**TASK DETAILS**. Reproduce the data exactly, leaving nothing out.

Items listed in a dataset
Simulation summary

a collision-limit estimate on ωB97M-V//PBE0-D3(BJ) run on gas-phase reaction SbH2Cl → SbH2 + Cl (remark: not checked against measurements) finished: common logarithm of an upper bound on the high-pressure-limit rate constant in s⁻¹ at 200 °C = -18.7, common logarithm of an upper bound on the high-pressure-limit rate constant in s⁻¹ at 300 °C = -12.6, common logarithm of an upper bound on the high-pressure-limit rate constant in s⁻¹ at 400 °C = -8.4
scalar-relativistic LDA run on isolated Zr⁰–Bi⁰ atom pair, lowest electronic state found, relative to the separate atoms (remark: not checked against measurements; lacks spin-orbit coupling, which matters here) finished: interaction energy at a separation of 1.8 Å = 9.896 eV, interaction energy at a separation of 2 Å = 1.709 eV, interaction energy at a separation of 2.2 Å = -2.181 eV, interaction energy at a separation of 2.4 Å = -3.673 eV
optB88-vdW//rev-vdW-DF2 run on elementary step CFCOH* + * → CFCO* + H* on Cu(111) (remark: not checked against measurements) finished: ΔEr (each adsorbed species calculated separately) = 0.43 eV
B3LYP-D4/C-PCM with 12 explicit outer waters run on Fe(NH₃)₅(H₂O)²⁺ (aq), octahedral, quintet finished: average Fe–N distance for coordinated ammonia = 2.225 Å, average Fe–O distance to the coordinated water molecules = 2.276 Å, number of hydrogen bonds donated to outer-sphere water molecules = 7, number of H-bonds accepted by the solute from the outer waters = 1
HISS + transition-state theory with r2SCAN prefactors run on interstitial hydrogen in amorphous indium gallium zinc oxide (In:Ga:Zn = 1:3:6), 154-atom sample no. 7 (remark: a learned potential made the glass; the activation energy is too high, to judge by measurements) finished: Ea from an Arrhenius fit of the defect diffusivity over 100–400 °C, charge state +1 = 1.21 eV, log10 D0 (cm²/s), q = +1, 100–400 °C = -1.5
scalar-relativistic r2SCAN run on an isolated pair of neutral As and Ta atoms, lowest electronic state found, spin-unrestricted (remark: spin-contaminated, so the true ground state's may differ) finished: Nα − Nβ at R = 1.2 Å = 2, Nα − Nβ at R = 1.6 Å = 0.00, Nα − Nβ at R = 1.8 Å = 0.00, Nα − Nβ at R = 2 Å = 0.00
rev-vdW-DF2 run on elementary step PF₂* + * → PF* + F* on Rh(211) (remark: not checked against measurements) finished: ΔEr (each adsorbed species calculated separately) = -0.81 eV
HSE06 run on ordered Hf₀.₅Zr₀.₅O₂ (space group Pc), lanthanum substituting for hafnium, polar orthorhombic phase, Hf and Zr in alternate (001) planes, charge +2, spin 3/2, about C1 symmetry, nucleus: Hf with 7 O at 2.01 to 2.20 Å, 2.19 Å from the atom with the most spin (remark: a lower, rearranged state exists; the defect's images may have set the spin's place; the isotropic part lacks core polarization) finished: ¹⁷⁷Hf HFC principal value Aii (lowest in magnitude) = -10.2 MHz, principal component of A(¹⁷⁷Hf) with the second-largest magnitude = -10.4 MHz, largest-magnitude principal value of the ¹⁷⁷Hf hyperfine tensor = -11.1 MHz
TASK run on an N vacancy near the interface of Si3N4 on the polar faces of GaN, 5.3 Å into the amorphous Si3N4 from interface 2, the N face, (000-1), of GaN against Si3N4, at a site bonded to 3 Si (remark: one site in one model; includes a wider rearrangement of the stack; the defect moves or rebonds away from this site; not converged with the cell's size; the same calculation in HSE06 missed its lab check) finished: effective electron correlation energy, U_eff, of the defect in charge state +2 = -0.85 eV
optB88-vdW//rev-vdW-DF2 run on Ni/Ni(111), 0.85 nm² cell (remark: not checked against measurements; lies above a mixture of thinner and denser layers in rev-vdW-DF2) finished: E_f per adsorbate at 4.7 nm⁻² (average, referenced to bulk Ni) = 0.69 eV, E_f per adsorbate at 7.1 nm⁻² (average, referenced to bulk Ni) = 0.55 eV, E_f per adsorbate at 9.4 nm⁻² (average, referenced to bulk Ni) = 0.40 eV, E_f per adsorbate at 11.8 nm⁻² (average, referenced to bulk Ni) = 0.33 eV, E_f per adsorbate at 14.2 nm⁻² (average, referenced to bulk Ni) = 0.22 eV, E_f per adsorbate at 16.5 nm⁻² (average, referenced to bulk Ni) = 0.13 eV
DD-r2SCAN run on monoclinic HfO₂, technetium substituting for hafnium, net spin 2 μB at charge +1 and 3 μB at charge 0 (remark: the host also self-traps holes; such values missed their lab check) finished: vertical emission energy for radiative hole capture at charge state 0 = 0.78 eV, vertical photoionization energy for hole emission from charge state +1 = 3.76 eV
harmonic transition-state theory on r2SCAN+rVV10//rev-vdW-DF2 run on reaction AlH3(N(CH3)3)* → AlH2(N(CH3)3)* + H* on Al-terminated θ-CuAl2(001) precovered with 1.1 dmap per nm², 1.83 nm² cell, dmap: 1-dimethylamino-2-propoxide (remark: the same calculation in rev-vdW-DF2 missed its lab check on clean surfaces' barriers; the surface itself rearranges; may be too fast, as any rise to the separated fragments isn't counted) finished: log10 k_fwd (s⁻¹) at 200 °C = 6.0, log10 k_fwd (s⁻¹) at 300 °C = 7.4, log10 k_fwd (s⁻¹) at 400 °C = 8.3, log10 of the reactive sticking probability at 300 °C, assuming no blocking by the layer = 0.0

**ANSWER BOX**.
Simulation summary

a collision-limit estimate on ωB97M-V//PBE0-D3(BJ) run on gas-phase reaction SbH2Cl → SbH2 + Cl (remark: not checked against measurements) finished: common logarithm of an upper bound on the high-pressure-limit rate constant in s⁻¹ at 200 °C = -18.7, common logarithm of an upper bound on the high-pressure-limit rate constant in s⁻¹ at 300 °C = -12.6, common logarithm of an upper bound on the high-pressure-limit rate constant in s⁻¹ at 400 °C = -8.4
scalar-relativistic LDA run on isolated Zr⁰–Bi⁰ atom pair, lowest electronic state found, relative to the separate atoms (remark: not checked against measurements; lacks spin-orbit coupling, which matters here) finished: interaction energy at a separation of 1.8 Å = 9.896 eV, interaction energy at a separation of 2 Å = 1.709 eV, interaction energy at a separation of 2.2 Å = -2.181 eV, interaction energy at a separation of 2.4 Å = -3.673 eV
optB88-vdW//rev-vdW-DF2 run on elementary step CFCOH* + * → CFCO* + H* on Cu(111) (remark: not checked against measurements) finished: ΔEr (each adsorbed species calculated separately) = 0.43 eV
B3LYP-D4/C-PCM with 12 explicit outer waters run on Fe(NH₃)₅(H₂O)²⁺ (aq), octahedral, quintet finished: average Fe–N distance for coordinated ammonia = 2.225 Å, average Fe–O distance to the coordinated water molecules = 2.276 Å, number of hydrogen bonds donated to outer-sphere water molecules = 7, number of H-bonds accepted by the solute from the outer waters = 1
HISS + transition-state theory with r2SCAN prefactors run on interstitial hydrogen in amorphous indium gallium zinc oxide (In:Ga:Zn = 1:3:6), 154-atom sample no. 7 (remark: a learned potential made the glass; the activation energy is too high, to judge by measurements) finished: Ea from an Arrhenius fit of the defect diffusivity over 100–400 °C, charge state +1 = 1.21 eV, log10 D0 (cm²/s), q = +1, 100–400 °C = -1.5
scalar-relativistic r2SCAN run on an isolated pair of neutral As and Ta atoms, lowest electronic state found, spin-unrestricted (remark: spin-contaminated, so the true ground state's may differ) finished: Nα − Nβ at R = 1.2 Å = 2, Nα − Nβ at R = 1.6 Å = 0.00, Nα − Nβ at R = 1.8 Å = 0.00, Nα − Nβ at R = 2 Å = 0.00
rev-vdW-DF2 run on elementary step PF₂* + * → PF* + F* on Rh(211) (remark: not checked against measurements) finished: ΔEr (each adsorbed species calculated separately) = -0.81 eV
HSE06 run on ordered Hf₀.₅Zr₀.₅O₂ (space group Pc), lanthanum substituting for hafnium, polar orthorhombic phase, Hf and Zr in alternate (001) planes, charge +2, spin 3/2, about C1 symmetry, nucleus: Hf with 7 O at 2.01 to 2.20 Å, 2.19 Å from the atom with the most spin (remark: a lower, rearranged state exists; the defect's images may have set the spin's place; the isotropic part lacks core polarization) finished: ¹⁷⁷Hf HFC principal value Aii (lowest in magnitude) = -10.2 MHz, principal component of A(¹⁷⁷Hf) with the second-largest magnitude = -10.4 MHz, largest-magnitude principal value of the ¹⁷⁷Hf hyperfine tensor = -11.1 MHz
TASK run on an N vacancy near the interface of Si3N4 on the polar faces of GaN, 5.3 Å into the amorphous Si3N4 from interface 2, the N face, (000-1), of GaN against Si3N4, at a site bonded to 3 Si (remark: one site in one model; includes a wider rearrangement of the stack; the defect moves or rebonds away from this site; not converged with the cell's size; the same calculation in HSE06 missed its lab check) finished: effective electron correlation energy, U_eff, of the defect in charge state +2 = -0.85 eV
optB88-vdW//rev-vdW-DF2 run on Ni/Ni(111), 0.85 nm² cell (remark: not checked against measurements; lies above a mixture of thinner and denser layers in rev-vdW-DF2) finished: E_f per adsorbate at 4.7 nm⁻² (average, referenced to bulk Ni) = 0.69 eV, E_f per adsorbate at 7.1 nm⁻² (average, referenced to bulk Ni) = 0.55 eV, E_f per adsorbate at 9.4 nm⁻² (average, referenced to bulk Ni) = 0.40 eV, E_f per adsorbate at 11.8 nm⁻² (average, referenced to bulk Ni) = 0.33 eV, E_f per adsorbate at 14.2 nm⁻² (average, referenced to bulk Ni) = 0.22 eV, E_f per adsorbate at 16.5 nm⁻² (average, referenced to bulk Ni) = 0.13 eV
DD-r2SCAN run on monoclinic HfO₂, technetium substituting for hafnium, net spin 2 μB at charge +1 and 3 μB at charge 0 (remark: the host also self-traps holes; such values missed their lab check) finished: vertical emission energy for radiative hole capture at charge state 0 = 0.78 eV, vertical photoionization energy for hole emission from charge state +1 = 3.76 eV
harmonic transition-state theory on r2SCAN+rVV10//rev-vdW-DF2 run on reaction AlH3(N(CH3)3)* → AlH2(N(CH3)3)* + H* on Al-terminated θ-CuAl2(001) precovered with 1.1 dmap per nm², 1.83 nm² cell, dmap: 1-dimethylamino-2-propoxide (remark: the same calculation in rev-vdW-DF2 missed its lab check on clean surfaces' barriers; the surface itself rearranges; may be too fast, as any rise to the separated fragments isn't counted) finished: log10 k_fwd (s⁻¹) at 200 °C = 6.0, log10 k_fwd (s⁻¹) at 300 °C = 7.4, log10 k_fwd (s⁻¹) at 400 °C = 8.3, log10 of the reactive sticking probability at 300 °C, assuming no blocking by the layer = 0.0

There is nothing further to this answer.